Activity
Exactly the lines from the start of the data below through the line containing "G_min) 44 % |" must be returned, and no others.

Source records
First-principles data

| formula | space group | case | method | remark | result |
|---|---|---|---|---|---|
| molybdenum | Im3̄m | freestanding 1.78-nm-thick (110)-oriented thin film, 8-atomic-layer slab, ordered H adsorption on the top side at a coverage of 7.1 × 10¹⁴ atoms/cm², conduction along [11̄1̄] at 300 K | r²SCAN | not checked against measurements | ballistic conductance per unit width 27.2 G₀/nm; ballistic conductance normalised to cross-sectional area 1.18 ×10¹⁵ S/m²; ballistic conductance per unit area relative to bulk 0.982; σ/σ_bulk in the constant relaxation time approximation with τ = τ_bulk 0.727; G_bal/G_bal,clean along the same crystal direction 0.911 |
| RuAl | Pm-3m | free-standing 0.21 nm thick (110) film, 1 atomic layer, 300 K, current along [1-10] | r²SCAN | not checked against measurements; magnetic here, unlike the bulk, perhaps spuriously | ballistic conductance per unit width 4.41 G₀/nm; ballistic conductance normalised to cross-sectional area 1.62 ×10¹⁵ S/m²; ballistic conductance per unit area relative to bulk 1.19; σ/σ_bulk in the constant relaxation time approximation with τ = τ_bulk 1.77; majority-spin ballistic conductance fraction G_maj/(G_maj + G_min) 44 % |
| RhSi | Pnma | free-standing 0.64 nm thick (001) film, 8 atomic layers, both faces Si-terminated and cut 0.93 Å above the next Rh layer, 300 K, current along [100] | PBEsol on rescaled r2SCAN geometries | not checked against measurements | ballistic conductance per width G/W at -0.2 eV relative to the Fermi level 2.22 G₀/nm; ballistic conductance per width G/W at -0.1 eV relative to the Fermi level 2.93 G₀/nm; ballistic conductance per width G/W at +0.1 eV relative to the Fermi level 2.00 G₀/nm; ballistic conductance per width G/W at +0.2 eV relative to the Fermi level 1.82 G₀/nm |
| iridium | Fm3̄m | freestanding 1.11-nm-thick (111)-oriented thin film, 5-atomic-layer slab, ordered H adsorption on the top side at a coverage of 7.8 × 10¹⁴ atoms/cm², conduction along [12̄1] at 300 K | PBEsol + non-self-consistent spin-orbit coupling on rescaled r2SCAN geometries | not checked against measurements | ballistic conductance per width G/W at -0.2 eV relative to the Fermi level 21.0 G₀/nm; ballistic conductance per width G/W at -0.1 eV relative to the Fermi level 21.0 G₀/nm; ballistic conductance per width G/W at +0.1 eV relative to the Fermi level 19.9 G₀/nm; ballistic conductance per width G/W at +0.2 eV relative to the Fermi level 19.3 G₀/nm |
| copper | Fm3̄m | freestanding 5.06-nm-thick (110)-oriented thin film, 40 atomic layers thick, [11̄0] transport direction, T = 300 K | RPBE on rescaled r2SCAN geometries | not checked against measurements | ballistic conductance per width G/W at -0.2 eV relative to the Fermi level 72.3 G₀/nm; ballistic conductance per width G/W at -0.1 eV relative to the Fermi level 72.6 G₀/nm; ballistic conductance per width G/W at +0.1 eV relative to the Fermi level 74.1 G₀/nm; ballistic conductance per width G/W at +0.2 eV relative to the Fermi level 74.4 G₀/nm |
| titanium trialuminide | I4/mmm | freestanding 1.07-nm-thick (001)-oriented thin film, D022 structure, 5 atomic layers, both faces Al-terminated, 300 K, current along [010] | r²SCAN | not checked against measurements | ballistic conductance per width G/W at -0.2 eV relative to the Fermi level 5.54 G₀/nm; ballistic conductance per width G/W at -0.1 eV relative to the Fermi level 5.69 G₀/nm; ballistic conductance per width G/W at +0.1 eV relative to the Fermi level 4.93 G₀/nm; ballistic conductance per width G/W at +0.2 eV relative to the Fermi level 4.75 G₀/nm |
| CoAl | Pm-3m | free-standing 1.27 nm thick (100) film, 9 atomic layers, both faces Al-terminated, 300 K, current along [011] | RPBE on rescaled PBEsol geometries | not checked against measurements | ballistic conductance per unit width 9.31 G₀/nm; ballistic conductance normalised to cross-sectional area 0.558 ×10¹⁵ S/m²; ballistic conductance per unit area relative to bulk 1.33; σ/σ_bulk in the constant relaxation time approximation with τ = τ_bulk 1.35; majority-spin ballistic conductance fraction G_maj/(G_maj + G_min) 79 % |
| titanium disilicide | Fddd | freestanding 0.64-nm-thick (001)-oriented thin film, axes chosen so that a < b < c, 3-atomic-layer slab, ordered fluorine overlayer on the upper surface, coverage 5.1 atoms nm⁻², 300 K, current in the [100] direction | r²SCAN | not checked against measurements; magnetic here, unlike the bulk, perhaps spuriously; functionals differ widely on its moments | ballistic conductance per unit width 3.42 G₀/nm; ballistic conductance normalised to cross-sectional area 0.415 ×10¹⁵ S/m²; ballistic conductance per unit area relative to bulk 0.619; σ/σ_bulk in the constant relaxation time approximation with τ = τ_bulk 0.326; majority-spin ballistic conductance fraction G_maj/(G_maj + G_min) 52 %; G_bal/G_bal,clean along the same crystal direction 0.674 |
| tungsten silicide | I4/mmm | freestanding 0.68-nm-thick (110)-oriented thin film, 3-atomic-layer slab, ordered N adsorption on the top side at a coverage of 5.6 × 10¹⁴ atoms/cm², conduction along [11̄1̄] at 300 K | r²SCAN | not checked against measurements | ballistic conductance per unit width 6.21 G₀/nm; ballistic conductance normalised to cross-sectional area 0.706 ×10¹⁵ S/m²; ballistic conductance per unit area relative to bulk 4.63; σ/σ_bulk in the constant relaxation time approximation with τ = τ_bulk 2.17; G_bal/G_bal,clean along the same crystal direction 0.875 |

Task output
First-principles data

| formula | space group | case | method | remark | result |
|---|---|---|---|---|---|
| molybdenum | Im3̄m | freestanding 1.78-nm-thick (110)-oriented thin film, 8-atomic-layer slab, ordered H adsorption on the top side at a coverage of 7.1 × 10¹⁴ atoms/cm², conduction along [11̄1̄] at 300 K | r²SCAN | not checked against measurements | ballistic conductance per unit width 27.2 G₀/nm; ballistic conductance normalised to cross-sectional area 1.18 ×10¹⁵ S/m²; ballistic conductance per unit area relative to bulk 0.982; σ/σ_bulk in the constant relaxation time approximation with τ = τ_bulk 0.727; G_bal/G_bal,clean along the same crystal direction 0.911 |
| RuAl | Pm-3m | free-standing 0.21 nm thick (110) film, 1 atomic layer, 300 K, current along [1-10] | r²SCAN | not checked against measurements; magnetic here, unlike the bulk, perhaps spuriously | ballistic conductance per unit width 4.41 G₀/nm; ballistic conductance normalised to cross-sectional area 1.62 ×10¹⁵ S/m²; ballistic conductance per unit area relative to bulk 1.19; σ/σ_bulk in the constant relaxation time approximation with τ = τ_bulk 1.77; majority-spin ballistic conductance fraction G_maj/(G_maj + G_min) 44 % |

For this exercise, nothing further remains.